> _EXERCISE OBJECTIVE_
Stopping at the line that holds "diamond(100)/PtSn interface /", repeat the lines below exactly, starting from the very first and including that final line.

(INPUT RECORDS)

Learned estimates of DFT results for real and hypothetical materials:

YGa on InAlAs2(110) / ML-r2SCAN with HSE06 band edges (remark: this method failed a lab check) / electron barrier height 0.27 eV
AlGaN₂(0001)/NbH₂ interface / ML-r2SCAN with HSE06 band edges (remark: this method failed a lab check) / electron barrier height 1.91 eV
Co on ZnO(000-1) / ML-r2SCAN with HSE06 band edges (remark: this method failed a lab check) / electron barrier height -0.03 eV
ScNiSi on 3C-SiC(001) / ML-r2SCAN with HSE06 band edges (remark: this method failed a lab check) / electron barrier height 0.38 eV
diamond(100)/PtSn interface / ML-r2SCAN with HSE06 band edges (remark: this method failed a lab check) / electron barrier height 4.59 eV
Ga₂AsP(110)/ZrIr₂ interface / ML-r2SCAN with HSE06 band edges (remark: this method failed a lab check) / electron barrier height 0.85 eV
GaN(0001)/NbGa₃ interface / ML-r2SCAN with HSE06 band edges (remark: this method failed a lab check) / electron barrier height 1.38 eV
N-terminated diamond(111)/MoSi₂ interface / ML-r2SCAN with HSE06 band edges (remark: this method failed a lab check) / electron barrier height 1.24 eV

Output of a DFT surrogate for materials that may not exist (not calculations):

[ML-DFT (r2SCAN)] La₁₈Al₈Sn₃Hg₂Pt₆ [R-3m]: predicted bandgap = 0.00 eV
[ML-r2SCAN+rVV10] C₄H₁₂N₂O₆V₂ [R3] (remark: without LO-TO splitting): maximum zone-center phonon frequency (no LO-TO splitting) = 3271 cm⁻¹
[ML-DFT (r2SCAN)] FeAg₅BPdPtPb₂ [I4mm], interchange of one B atom and one Pb atom, charge: 0: swap energy ΔE_swap for two nearby atoms = 2.77 eV
[ML-r2SCAN, quasi-harmonic to first order] Ho₃Pt₄ [R-3]: α_V/3 at 300 K (r2SCAN) = 11.0 ppm/K
[ML-DFT (r2SCAN)] Nb on an AlGaSb₂ (110) substrate: interface energy E_int = 0.52 J m⁻²
[ML-r2SCAN with HSE06 band edges] FrNa₂SbS₄ [I-42m], francium vacancy defect, at the allowed chemical potentials that minimize its formation energy (remark: further charges may be stable): defect formation energy E^f for a mid-gap Fermi level = 0.72 eV
[ML-r2SCAN+U] BaV3O8 [P21/m]: B_0 = 66 GPa
[ML-r2SCAN+rVV10] BiOCl monolayer/Mo (111) interface: W_ad (unrelaxed) = 0.76 J m⁻²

At the ML-r2SCAN level, a-Zr₄₈Al₄₃Hf₉ (at.%) (remark: a learned potential made the glass) shows a mass density of 5.95 g/cc. At the ML-r2SCAN+rVV10 level, amorphous Ti67P33 oxide (remark: a learned potential made the glass) shows a mass density of 3.30 g/cc. According to ML-r2SCAN+rVV10, melt-quenched amorphous (Y₂O₃)₀.₉(Al₂O₃)₀.₁ (remark: a learned potential made the glass) has a mass density of 4.96 g/cc. According to ML-r2SCAN+rVV10, amorphous Zr62K38 oxynitride with 18% N (remark: a learned potential made the glass) has a mass density of 4.53 g/cc. At the ML-r2SCAN+rVV10 level, melt-quenched amorphous (Nb₂O₅)₀.₅₉(La₂O₃)₀.₄₁ (remark: a learned potential made the glass) shows a mass density of 5.33 g/cc. At the ML-r2SCAN+rVV10 level, melt-quenched amorphous (Ta₂O₅)₀.₃₃₃(La₂O₃)₀.₂₉₃(HfO₂)₀.₃₇₄ (remark: a learned potential made the glass) shows a mass density of 7.69 g/cc. At the ML-r2SCAN+rVV10 level, amorphous Bi50Sb15Se35 (remark: a learned potential made the glass) shows a mass density of 6.90 g/cc. According to ML-r2SCAN+rVV10, melt-quenched amorphous Nb₄₃As₁₃Se₄₄ (at.%) (remark: a learned potential made the glass) has a mass density of 6.02 g/cc. At the ML-r2SCAN+rVV10 level, melt-quenched amorphous Al₀.₆₆Sr₀.₃₄O₀.₇₉₅N₀.₃₅₇ (remark: a learned potential made the glass) shows a mass density of 3.65 g/cc. At the ML-r2SCAN level, a-Co₅₄Ta₁₇Si₁₄B₁₅ (at.%) (remark: a learned potential made the glass) shows a mass density of 10.15 g/cc. At the ML-r2SCAN+rVV10 level, melt-quenched amorphous Si₃₈Se₅₆S₆ (at.%) (remark: a learned potential made the glass) shows a mass density of 3.09 g/cc. According to ML-r2SCAN+rVV10, melt-quenched amorphous In₁₆Te₃₇Se₄₇ (at.%) (remark: a learned potential made the glass) has a mass density of 5.39 g/cc. At the ML-r2SCAN+rVV10 level, melt-quenched amorphous (HfO₂)₀.₄₆₁(Al₂O₃)₀.₂₁₂(SiO₂)₀.₃₂₇ (remark: a learned potential made the glass) shows a mass density of 5.51 g/cc. At the ML-r2SCAN+rVV10 level, melt-quenched amorphous B₀.₆Si₀.₄O₀.₅₃₈N₀.₇₇₅ (remark: a learned potential made the glass) shows a mass density of 2.32 g/cc. At the ML-r2SCAN+rVV10 level, amorphous S71B29 oxynitride with 50% N (remark: a learned potential made the glass) shows a mass density of 2.90 g/cc. At the ML-r2SCAN+rVV10 level, melt-quenched amorphous Ge₂₁Te₁₂Se₆₇ (at.%) (remark: a learned potential made the glass) shows a mass density of 4.36 g/cc.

(End INPUT RECORDS)

> _RESPONSE TO THIS EXERCISE_
Learned estimates of DFT results for real and hypothetical materials:

YGa on InAlAs2(110) / ML-r2SCAN with HSE06 band edges (remark: this method failed a lab check) / electron barrier height 0.27 eV
AlGaN₂(0001)/NbH₂ interface / ML-r2SCAN with HSE06 band edges (remark: this method failed a lab check) / electron barrier height 1.91 eV
Co on ZnO(000-1) / ML-r2SCAN with HSE06 band edges (remark: this method failed a lab check) / electron barrier height -0.03 eV
ScNiSi on 3C-SiC(001) / ML-r2SCAN with HSE06 band edges (remark: this method failed a lab check) / electron barrier height 0.38 eV
diamond(100)/PtSn interface / ML-r2SCAN with HSE06 band edges (remark: this method failed a lab check) / electron barrier height 4.59 eV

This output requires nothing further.